Two lines below mark the span: the one containing "#14) (remark: further charges may be stable)." and the one containing "Answer: PL FWHM (300 K, electron capture, initial charge -3)". Set down both, plus every line between, exactly as they stand, and nothing else.

++++++++++++++++++++

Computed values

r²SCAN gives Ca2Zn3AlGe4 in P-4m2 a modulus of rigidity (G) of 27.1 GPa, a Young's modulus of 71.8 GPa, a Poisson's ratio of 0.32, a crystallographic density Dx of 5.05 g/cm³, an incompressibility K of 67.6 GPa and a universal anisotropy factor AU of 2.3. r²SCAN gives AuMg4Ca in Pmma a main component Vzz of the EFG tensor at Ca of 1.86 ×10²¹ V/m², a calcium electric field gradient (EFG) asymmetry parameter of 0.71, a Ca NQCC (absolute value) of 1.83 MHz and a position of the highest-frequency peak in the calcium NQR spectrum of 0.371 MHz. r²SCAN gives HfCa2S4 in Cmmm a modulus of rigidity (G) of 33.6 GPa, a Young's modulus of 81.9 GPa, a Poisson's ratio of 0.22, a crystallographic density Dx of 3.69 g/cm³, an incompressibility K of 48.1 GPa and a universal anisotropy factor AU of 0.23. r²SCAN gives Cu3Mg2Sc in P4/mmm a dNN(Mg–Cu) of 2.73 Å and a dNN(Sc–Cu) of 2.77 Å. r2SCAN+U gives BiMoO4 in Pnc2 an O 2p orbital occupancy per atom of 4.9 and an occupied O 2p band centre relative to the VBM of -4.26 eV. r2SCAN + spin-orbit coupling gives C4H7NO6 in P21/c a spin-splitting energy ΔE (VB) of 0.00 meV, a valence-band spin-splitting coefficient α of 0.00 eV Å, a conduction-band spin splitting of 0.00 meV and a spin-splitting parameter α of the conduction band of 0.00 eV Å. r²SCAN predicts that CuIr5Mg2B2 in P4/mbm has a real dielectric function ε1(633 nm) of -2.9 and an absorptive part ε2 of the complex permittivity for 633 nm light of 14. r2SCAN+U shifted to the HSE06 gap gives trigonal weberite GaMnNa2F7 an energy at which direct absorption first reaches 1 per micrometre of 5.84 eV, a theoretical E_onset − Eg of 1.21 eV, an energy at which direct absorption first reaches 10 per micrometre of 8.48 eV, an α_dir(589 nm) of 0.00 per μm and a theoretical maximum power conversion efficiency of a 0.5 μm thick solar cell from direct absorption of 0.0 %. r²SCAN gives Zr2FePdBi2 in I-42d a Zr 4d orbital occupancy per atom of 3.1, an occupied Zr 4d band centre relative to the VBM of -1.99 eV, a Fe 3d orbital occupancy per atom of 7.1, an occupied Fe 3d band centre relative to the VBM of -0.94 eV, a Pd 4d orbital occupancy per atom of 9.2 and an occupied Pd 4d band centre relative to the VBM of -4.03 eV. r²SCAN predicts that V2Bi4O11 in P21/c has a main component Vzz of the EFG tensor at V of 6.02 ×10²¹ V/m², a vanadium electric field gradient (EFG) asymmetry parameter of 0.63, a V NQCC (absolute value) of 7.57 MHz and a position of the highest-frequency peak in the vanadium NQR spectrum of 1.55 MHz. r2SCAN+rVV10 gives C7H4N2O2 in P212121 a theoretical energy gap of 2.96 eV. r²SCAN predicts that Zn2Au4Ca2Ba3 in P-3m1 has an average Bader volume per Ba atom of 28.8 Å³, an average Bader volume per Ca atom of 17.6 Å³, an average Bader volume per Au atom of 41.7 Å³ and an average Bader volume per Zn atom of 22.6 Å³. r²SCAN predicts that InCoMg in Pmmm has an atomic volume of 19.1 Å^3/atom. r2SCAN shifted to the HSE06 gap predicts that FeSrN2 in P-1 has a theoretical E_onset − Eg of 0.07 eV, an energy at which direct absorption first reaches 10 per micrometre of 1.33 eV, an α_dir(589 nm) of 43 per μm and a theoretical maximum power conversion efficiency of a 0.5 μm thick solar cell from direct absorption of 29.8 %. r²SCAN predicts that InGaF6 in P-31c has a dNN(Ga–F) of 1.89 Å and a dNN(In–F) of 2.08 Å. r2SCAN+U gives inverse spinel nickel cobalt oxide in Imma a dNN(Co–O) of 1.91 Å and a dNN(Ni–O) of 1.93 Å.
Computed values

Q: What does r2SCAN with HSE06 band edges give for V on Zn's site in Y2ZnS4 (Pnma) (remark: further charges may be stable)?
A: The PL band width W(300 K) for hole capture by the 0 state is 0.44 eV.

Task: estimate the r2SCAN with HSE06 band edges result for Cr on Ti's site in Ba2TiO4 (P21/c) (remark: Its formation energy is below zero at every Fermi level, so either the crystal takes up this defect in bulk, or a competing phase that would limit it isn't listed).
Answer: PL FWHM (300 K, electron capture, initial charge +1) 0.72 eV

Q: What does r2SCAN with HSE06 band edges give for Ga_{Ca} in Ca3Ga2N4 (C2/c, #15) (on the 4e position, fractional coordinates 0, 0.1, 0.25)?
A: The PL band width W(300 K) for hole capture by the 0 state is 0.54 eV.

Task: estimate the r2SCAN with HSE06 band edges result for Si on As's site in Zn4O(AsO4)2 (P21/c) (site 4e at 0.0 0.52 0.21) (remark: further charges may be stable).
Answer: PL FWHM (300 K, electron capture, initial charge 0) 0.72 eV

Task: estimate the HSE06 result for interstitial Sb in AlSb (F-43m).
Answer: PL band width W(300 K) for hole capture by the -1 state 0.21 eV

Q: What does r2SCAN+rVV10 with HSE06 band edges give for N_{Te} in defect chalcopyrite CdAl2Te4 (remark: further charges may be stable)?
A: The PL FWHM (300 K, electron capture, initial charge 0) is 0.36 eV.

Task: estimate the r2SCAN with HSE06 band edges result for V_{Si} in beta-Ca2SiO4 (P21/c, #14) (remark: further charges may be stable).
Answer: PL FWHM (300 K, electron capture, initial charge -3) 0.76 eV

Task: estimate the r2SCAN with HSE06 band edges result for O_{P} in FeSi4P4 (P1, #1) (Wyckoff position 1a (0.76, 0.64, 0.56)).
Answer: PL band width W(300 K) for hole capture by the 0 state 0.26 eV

++++++++++++++++++++

• **Solution below**:
Task: estimate the r2SCAN with HSE06 band edges result for V_{Si} in beta-Ca2SiO4 (P21/c, #14) (remark: further charges may be stable).
Answer: PL FWHM (300 K, electron capture, initial charge -3) 0.76 eV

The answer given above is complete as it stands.